*Goal of the exercise*. Below are some records. Print exactly the lines between the one holding "monoclinic sulfur (space" and the one holding "energy 0.8 J/m²", inclusive, and nothing else.

*Stored records*.

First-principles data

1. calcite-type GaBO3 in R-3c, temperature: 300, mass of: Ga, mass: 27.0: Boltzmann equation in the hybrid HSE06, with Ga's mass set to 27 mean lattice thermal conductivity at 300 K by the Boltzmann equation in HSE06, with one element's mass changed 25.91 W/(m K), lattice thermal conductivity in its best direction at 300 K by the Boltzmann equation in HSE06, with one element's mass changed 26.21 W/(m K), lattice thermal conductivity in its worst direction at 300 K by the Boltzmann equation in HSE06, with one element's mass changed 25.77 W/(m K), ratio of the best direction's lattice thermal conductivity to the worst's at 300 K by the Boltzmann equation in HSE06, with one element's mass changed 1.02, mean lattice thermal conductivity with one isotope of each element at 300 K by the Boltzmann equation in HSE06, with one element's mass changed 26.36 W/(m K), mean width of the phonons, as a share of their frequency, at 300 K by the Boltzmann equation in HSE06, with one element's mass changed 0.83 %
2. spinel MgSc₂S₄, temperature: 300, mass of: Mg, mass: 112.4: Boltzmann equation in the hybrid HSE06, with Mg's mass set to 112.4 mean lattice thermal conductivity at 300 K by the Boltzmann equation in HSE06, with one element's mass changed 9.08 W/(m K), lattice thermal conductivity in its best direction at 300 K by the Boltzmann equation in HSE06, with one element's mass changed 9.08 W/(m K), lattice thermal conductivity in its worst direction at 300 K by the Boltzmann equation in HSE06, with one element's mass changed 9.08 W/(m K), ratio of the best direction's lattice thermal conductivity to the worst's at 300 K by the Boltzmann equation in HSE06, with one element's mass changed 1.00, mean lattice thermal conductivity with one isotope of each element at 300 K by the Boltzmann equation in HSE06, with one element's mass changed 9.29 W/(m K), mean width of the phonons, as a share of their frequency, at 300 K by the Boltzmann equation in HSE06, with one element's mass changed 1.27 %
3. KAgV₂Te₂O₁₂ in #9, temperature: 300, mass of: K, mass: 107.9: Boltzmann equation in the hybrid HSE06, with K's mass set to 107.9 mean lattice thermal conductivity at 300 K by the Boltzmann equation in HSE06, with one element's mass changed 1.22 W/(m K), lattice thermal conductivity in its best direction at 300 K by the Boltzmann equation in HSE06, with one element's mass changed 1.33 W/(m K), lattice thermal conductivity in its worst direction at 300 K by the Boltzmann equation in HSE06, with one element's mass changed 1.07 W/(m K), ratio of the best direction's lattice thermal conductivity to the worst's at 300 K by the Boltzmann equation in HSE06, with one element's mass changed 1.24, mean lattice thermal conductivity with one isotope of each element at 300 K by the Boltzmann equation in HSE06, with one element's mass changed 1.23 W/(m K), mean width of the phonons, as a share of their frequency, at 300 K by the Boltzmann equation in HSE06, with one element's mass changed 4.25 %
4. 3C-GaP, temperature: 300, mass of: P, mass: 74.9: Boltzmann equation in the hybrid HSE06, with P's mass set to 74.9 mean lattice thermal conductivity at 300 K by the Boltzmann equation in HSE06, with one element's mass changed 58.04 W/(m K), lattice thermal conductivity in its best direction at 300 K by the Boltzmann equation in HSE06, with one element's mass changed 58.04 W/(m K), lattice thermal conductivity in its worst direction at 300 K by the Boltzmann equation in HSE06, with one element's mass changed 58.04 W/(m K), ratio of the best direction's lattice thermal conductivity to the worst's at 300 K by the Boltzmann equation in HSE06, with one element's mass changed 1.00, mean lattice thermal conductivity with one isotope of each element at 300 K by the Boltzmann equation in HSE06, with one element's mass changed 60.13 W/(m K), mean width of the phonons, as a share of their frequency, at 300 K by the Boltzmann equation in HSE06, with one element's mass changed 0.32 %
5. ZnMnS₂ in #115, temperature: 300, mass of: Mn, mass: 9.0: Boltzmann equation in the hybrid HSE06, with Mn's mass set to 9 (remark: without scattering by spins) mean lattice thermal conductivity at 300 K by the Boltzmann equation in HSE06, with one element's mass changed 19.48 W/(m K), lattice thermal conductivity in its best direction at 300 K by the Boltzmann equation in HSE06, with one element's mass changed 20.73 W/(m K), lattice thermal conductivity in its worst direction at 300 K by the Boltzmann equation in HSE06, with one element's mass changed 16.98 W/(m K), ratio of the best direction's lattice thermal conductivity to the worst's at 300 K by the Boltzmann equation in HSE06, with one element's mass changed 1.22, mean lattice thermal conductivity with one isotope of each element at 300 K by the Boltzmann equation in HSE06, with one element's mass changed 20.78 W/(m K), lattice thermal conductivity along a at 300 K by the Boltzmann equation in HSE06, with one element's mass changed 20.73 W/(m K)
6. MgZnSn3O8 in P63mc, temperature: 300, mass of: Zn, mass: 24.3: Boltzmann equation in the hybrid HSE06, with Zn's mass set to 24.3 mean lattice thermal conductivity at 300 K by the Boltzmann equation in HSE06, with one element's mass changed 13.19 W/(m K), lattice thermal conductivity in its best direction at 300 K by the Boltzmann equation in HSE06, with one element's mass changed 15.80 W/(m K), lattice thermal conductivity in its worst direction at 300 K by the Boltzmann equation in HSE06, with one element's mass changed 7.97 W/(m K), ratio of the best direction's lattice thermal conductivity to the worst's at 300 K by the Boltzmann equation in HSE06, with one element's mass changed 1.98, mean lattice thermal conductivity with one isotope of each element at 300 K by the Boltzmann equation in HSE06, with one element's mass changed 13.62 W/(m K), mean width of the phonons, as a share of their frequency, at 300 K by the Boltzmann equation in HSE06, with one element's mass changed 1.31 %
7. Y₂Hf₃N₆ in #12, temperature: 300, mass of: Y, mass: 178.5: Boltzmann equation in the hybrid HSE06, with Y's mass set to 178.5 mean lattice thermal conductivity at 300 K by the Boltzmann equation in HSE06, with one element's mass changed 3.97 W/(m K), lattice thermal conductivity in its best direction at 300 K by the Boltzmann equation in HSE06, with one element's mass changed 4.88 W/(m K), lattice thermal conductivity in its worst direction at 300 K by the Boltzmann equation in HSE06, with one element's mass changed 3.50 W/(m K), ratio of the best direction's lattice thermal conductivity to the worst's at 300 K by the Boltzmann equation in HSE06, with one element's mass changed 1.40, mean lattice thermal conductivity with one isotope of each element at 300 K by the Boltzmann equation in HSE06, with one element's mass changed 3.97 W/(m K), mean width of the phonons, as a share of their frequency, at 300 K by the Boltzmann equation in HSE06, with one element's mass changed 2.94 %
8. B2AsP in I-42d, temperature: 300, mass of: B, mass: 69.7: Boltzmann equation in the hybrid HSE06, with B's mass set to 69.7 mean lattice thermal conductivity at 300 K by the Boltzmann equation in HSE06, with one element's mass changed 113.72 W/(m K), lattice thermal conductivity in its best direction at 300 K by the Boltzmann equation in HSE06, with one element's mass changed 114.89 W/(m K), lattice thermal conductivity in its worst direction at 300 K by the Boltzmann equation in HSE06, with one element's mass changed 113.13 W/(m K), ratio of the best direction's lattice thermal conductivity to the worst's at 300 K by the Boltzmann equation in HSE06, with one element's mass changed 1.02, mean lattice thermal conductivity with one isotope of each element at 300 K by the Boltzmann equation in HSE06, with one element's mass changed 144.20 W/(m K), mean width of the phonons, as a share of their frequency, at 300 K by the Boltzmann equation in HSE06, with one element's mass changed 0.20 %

---

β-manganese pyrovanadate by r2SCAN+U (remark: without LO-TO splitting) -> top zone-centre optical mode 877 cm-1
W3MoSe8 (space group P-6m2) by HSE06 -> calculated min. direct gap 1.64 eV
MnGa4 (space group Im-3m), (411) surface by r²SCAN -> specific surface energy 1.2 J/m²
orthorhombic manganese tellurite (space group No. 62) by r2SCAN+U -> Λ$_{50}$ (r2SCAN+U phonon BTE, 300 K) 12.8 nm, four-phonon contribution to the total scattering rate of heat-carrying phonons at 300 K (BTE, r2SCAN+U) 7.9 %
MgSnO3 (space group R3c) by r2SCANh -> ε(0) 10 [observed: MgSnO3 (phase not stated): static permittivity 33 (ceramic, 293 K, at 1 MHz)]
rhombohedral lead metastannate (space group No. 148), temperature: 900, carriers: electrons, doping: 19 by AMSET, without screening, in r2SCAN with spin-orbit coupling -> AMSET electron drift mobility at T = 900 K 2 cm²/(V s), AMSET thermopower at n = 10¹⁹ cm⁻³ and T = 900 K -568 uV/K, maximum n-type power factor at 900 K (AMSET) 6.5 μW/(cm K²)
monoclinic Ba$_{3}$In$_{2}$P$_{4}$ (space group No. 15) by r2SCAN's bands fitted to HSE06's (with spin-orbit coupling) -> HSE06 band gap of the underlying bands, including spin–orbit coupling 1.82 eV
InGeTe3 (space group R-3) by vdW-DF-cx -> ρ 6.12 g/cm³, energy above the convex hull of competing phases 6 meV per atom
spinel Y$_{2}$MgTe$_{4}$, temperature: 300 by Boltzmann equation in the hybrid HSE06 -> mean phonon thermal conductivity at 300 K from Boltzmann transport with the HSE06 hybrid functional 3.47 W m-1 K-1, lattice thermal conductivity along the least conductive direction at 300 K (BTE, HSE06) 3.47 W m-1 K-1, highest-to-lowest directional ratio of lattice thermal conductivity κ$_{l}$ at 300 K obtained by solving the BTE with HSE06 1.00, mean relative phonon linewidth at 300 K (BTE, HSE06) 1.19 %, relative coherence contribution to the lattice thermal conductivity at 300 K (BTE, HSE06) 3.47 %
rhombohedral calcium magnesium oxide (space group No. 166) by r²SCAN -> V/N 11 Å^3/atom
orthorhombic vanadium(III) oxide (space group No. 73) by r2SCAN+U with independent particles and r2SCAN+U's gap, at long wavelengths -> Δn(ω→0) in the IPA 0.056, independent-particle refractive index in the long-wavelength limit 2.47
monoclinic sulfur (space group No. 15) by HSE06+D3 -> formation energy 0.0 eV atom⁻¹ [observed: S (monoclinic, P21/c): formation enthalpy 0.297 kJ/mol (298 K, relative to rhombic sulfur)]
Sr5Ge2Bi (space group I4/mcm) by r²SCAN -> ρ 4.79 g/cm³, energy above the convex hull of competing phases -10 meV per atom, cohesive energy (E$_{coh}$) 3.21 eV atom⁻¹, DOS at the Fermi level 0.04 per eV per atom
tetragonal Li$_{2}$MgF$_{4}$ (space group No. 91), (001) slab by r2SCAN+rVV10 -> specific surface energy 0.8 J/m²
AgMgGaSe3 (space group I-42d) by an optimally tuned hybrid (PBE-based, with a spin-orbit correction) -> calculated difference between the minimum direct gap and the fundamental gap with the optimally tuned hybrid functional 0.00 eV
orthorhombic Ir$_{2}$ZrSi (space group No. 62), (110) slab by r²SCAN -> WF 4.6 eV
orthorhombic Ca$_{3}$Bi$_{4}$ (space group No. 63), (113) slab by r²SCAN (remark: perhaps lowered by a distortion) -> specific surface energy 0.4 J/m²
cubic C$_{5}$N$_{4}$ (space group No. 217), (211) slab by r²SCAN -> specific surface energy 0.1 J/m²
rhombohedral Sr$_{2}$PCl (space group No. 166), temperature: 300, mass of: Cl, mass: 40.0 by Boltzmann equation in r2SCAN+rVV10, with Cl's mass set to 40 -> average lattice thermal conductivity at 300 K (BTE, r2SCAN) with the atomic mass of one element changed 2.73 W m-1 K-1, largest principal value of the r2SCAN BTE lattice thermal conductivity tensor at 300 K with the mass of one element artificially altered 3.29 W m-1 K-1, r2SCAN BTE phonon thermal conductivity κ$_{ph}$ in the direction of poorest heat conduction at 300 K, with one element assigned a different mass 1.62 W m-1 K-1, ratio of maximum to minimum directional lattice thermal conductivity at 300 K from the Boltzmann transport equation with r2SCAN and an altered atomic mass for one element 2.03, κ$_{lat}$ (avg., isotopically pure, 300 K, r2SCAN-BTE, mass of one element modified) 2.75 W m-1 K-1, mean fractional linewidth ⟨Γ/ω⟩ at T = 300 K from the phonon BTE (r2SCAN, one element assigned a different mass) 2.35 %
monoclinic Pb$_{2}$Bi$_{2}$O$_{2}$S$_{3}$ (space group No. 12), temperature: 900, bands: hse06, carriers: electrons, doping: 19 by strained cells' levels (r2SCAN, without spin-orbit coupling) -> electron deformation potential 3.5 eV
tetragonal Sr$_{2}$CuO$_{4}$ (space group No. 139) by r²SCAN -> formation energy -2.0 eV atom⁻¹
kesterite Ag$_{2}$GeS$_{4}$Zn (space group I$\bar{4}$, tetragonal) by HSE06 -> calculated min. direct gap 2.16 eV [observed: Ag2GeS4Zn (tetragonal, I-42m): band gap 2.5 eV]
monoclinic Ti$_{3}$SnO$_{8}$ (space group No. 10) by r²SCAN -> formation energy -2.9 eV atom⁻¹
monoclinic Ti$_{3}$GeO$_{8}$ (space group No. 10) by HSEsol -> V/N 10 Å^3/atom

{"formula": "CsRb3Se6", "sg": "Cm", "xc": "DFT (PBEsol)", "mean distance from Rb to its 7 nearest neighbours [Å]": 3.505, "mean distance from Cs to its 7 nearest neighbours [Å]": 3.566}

*Result of the task*.
monoclinic sulfur (space group No. 15) by HSE06+D3 -> formation energy 0.0 eV atom⁻¹ [observed: S (monoclinic, P21/c): formation enthalpy 0.297 kJ/mol (298 K, relative to rhombic sulfur)]
Sr5Ge2Bi (space group I4/mcm) by r²SCAN -> ρ 4.79 g/cm³, energy above the convex hull of competing phases -10 meV per atom, cohesive energy (E$_{coh}$) 3.21 eV atom⁻¹, DOS at the Fermi level 0.04 per eV per atom
tetragonal Li$_{2}$MgF$_{4}$ (space group No. 91), (001) slab by r2SCAN+rVV10 -> specific surface energy 0.8 J/m²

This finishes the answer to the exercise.